> **ASSIGNMENT**
Starting at the line containing "A: The formation energy from the elements is -2.13" and ending at the line containing "Answer: formation energy from the elements -0.86", print every line of the material below exactly, both ends included, and stop there.

> **INFORMATION SHOWN**

Q: What does DFT-r2SCAN give for Ag1 Au1 Sc1 Y1 (space group P4mm)?
A: The formation energy from the elements is -0.61 eV per atom.

Q: What does PET-OMat-S (machine-learned potential) give for Ge1 Re1 (space group P213)?
A: The formation energy from the elements is 0.12 eV per atom.

Q: What does DFT-HSE06 give for HgZn3S4 (space group Cm)?
A: The formation energy from the elements is -0.77 eV per atom.

Task: estimate the DFT-PBEsol result for Li1 Se8 (space group C2).
Answer: formation energy from the elements -0.08 eV per atom

Q: What does DFT-HSE06 give for Mg3 Pd6 Ti1 Zr2 (space group Immm)?
A: The formation energy from the elements is -0.77 eV per atom.

Q: What does DFT-PBEsol give for Ca2 S3 Sc1 (space group P-3m1)?
A: The formation energy from the elements is -2.13 eV per atom.

Q: What does DFT (LDA) give for Ge2 Hf1 O8 Si1 (space group Cmmm)?
A: The formation energy from the elements is -2.65 eV per atom.

Task: estimate the DFT-r2SCAN result for Na1 S1 Te1 Y1 (space group R3m).
Answer: formation energy from the elements -1.78 eV per atom

Task: estimate the MACE-MPA-0 (machine-learned potential) result for Be3 Se5 Te1 Zn3 (space group Cm).
Answer: formation energy from the elements -0.63 eV per atom

Task: estimate the LAK result for Al4 Ca1 Rh1 Si2 (space group P4/mmm) (remark: doubtful: it includes the strain energy of another functional's geometry).
Answer: formation energy from the elements -0.50 eV per atom

Q: What does r²SCAN+rVV10 give for S5 Se1 Ti2 Zr1 (space group Cm)?
A: The formation energy from the elements is -1.62 eV per atom.

Task: estimate the DFT-r2SCAN result for C2 In1 Si1 Ti4 (space group P-6m2).
Answer: formation energy from the elements -0.86 eV per atom

Q: What does DFT-r2SCAN give for Al3 Fe2 Mn1 (space group P4/mmm) (remark: doubtful: it relaxed to a cell whose proportions differ from the given one's by over 8%)?
A: The formation energy from the elements is -0.20 eV per atom.

Task: estimate the r²SCAN+D3(BJ) result for Al1 Ca2 O6 Ta1 (space group Fm-3m).
Answer: formation energy from the elements -3.36 eV per atom

Task: estimate the r²SCAN+rVV10 result for Al3 Pd1 Pt2 (space group P4/mmm).
Answer: formation energy from the elements -0.95 eV per atom

Q: What does SevenNet-l3i5 (machine-learned potential) give for Ag1 Br6 Ge1 Tl1 (space group P312)?
A: The formation energy from the elements is -0.63 eV per atom.

Task: estimate the DFT-HSE06 result for Hf1 Zn3 (space group Pm-3m) (remark: doubtful: it includes the strain energy of another functional's geometry).
Answer: formation energy from the elements -0.17 eV per atom

Q: What does DFT-r2SCAN give for Ga3BP4 (space group Cm)?
A: The formation energy from the elements is -0.33 eV per atom.

Task: estimate the DFT (LDA) result for Al4 Lu1 S8 Sc1 (space group C2/m) (remark: doubtful: it includes the strain energy of another functional's geometry).
Answer: formation energy from the elements -1.39 eV per atom

Q: What does DFT-PBEsol give for Al2 Ga2 N3 P1 (space group Cmm2)?
A: The formation energy from the elements is -0.69 eV per atom.

Task: estimate the optPBE-vdW result for Br6 Ti1 V1 (space group P-31m).
Answer: formation energy from the elements -1.40 eV per atom

Q: What does WC give for Ca2PN3 (space group Cmc21) (remark: doubtful: it includes the strain energy of another functional's geometry)?
A: The formation energy from the elements is -1.13 eV per atom.

Task: estimate the DFT-PBEsol result for Al2 In1 O6 Sc1 (space group P-3m1).
Answer: formation energy from the elements -2.84 eV per atom

Task: estimate the r²SCAN+D3(BJ) result for As2 Ga2 In1 N1 (space group Imm2) (remark: doubtful: it includes the strain energy of another functional's geometry).
Answer: formation energy from the elements -0.22 eV per atom

Task: estimate the rev-vdW-DF2 result for Hg3 Mg1 O4 (space group Cmcm) (remark: doubtful: it includes the strain energy of another functional's geometry).
Answer: formation energy from the elements -0.90 eV per atom

Task: estimate the DFT-HSE06 result for Al1 Pt1 Y2 (space group Amm2).
Answer: formation energy from the elements -0.94 eV per atom

Task: estimate the PET-MAD-S 1.6 (machine-learned potential) result for B1 Ca1 N2 Na1 (space group I-4m2).
Answer: formation energy from the elements -1.06 eV per atom

Task: estimate the PET-OMat-S (machine-learned potential) result for Hg5SeTe4 (space group I-4m2).
Answer: formation energy from the elements -0.16 eV per atom

Task: estimate the DFT-r2SCAN result for F6 Ga1 In2 Na1 (space group R-3m).
Answer: formation energy from the elements -2.50 eV per atom

Task: estimate the SG4 result for S3 Sb6 Se2 Te4 (space group Cm) (remark: doubtful: it includes the strain energy of another functional's geometry).
Answer: formation energy from the elements -0.13 eV per atom

Task: estimate the DFT-r2SCAN result for Cl2 F1 K1 (space group P4/mmm).
Answer: formation energy from the elements -1.53 eV per atom

Task: estimate the DFT-r2SCAN result for Co1 Ti2 (space group I4/mcm).
Answer: formation energy from the elements -0.20 eV per atom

> **ANSWER TO THE EXERCISE**
A: The formation energy from the elements is -2.13 eV per atom.

Q: What does DFT (LDA) give for Ge2 Hf1 O8 Si1 (space group Cmmm)?
A: The formation energy from the elements is -2.65 eV per atom.

Task: estimate the DFT-r2SCAN result for Na1 S1 Te1 Y1 (space group R3m).
Answer: formation energy from the elements -1.78 eV per atom

Task: estimate the MACE-MPA-0 (machine-learned potential) result for Be3 Se5 Te1 Zn3 (space group Cm).
Answer: formation energy from the elements -0.63 eV per atom

Task: estimate the LAK result for Al4 Ca1 Rh1 Si2 (space group P4/mmm) (remark: doubtful: it includes the strain energy of another functional's geometry).
Answer: formation energy from the elements -0.50 eV per atom

Q: What does r²SCAN+rVV10 give for S5 Se1 Ti2 Zr1 (space group Cm)?
A: The formation energy from the elements is -1.62 eV per atom.

Task: estimate the DFT-r2SCAN result for C2 In1 Si1 Ti4 (space group P-6m2).
Answer: formation energy from the elements -0.86 eV per atom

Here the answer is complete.